- What to do -
So that nothing is lost, write out all the lines below exactly.

- Data segment -

Ba3La4O9 (R3), (10-17)-oriented surface by r2SCAN → specific surface energy 0.75 J/m²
Simulation summary

pristine am-InGaZnO4 surface, surface Zn atom (bonded to 3 O, and to N of the adsorbate; 1.5 Å below the adsorbate-free surface's top heavy atom) beside intact adsorbed Ti(NMe2)4, coverage 0.86 per nm² / PBEsol ΔSCF on r2SCAN+rVV10 geometries (remark: its lab check passed, but had no case like this; one small patch, and a learned potential made the glass; at best metastable, as a reacted form is lower) / Zn 2p3/2 core-level shift with respect to the substrate line: -0.08 eV
clean wurtzite ZnO(10-10), surface Zn atom (bonded to 3 O; 0.3 Å below the surface's top heavy atom; one of 8 alike) / r2SCAN ΔSCF on r2SCAN+rVV10 geometries / Zn 2p3/2 core-level shift with respect to the substrate line: 0.82 eV / initial-state term of ΔEB(Zn 2p3/2) relative to the substrate line: 0.80 eV / final-state component of the Zn 2p3/2 CLS (referenced to the substrate line): 0.02 eV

- Solution -
Ba3La4O9 (R3), (10-17)-oriented surface by r2SCAN → specific surface energy 0.75 J/m²
Simulation summary

pristine am-InGaZnO4 surface, surface Zn atom (bonded to 3 O, and to N of the adsorbate; 1.5 Å below the adsorbate-free surface's top heavy atom) beside intact adsorbed Ti(NMe2)4, coverage 0.86 per nm² / PBEsol ΔSCF on r2SCAN+rVV10 geometries (remark: its lab check passed, but had no case like this; one small patch, and a learned potential made the glass; at best metastable, as a reacted form is lower) / Zn 2p3/2 core-level shift with respect to the substrate line: -0.08 eV
clean wurtzite ZnO(10-10), surface Zn atom (bonded to 3 O; 0.3 Å below the surface's top heavy atom; one of 8 alike) / r2SCAN ΔSCF on r2SCAN+rVV10 geometries / Zn 2p3/2 core-level shift with respect to the substrate line: 0.82 eV / initial-state term of ΔEB(Zn 2p3/2) relative to the substrate line: 0.80 eV / final-state component of the Zn 2p3/2 CLS (referenced to the substrate line): 0.02 eV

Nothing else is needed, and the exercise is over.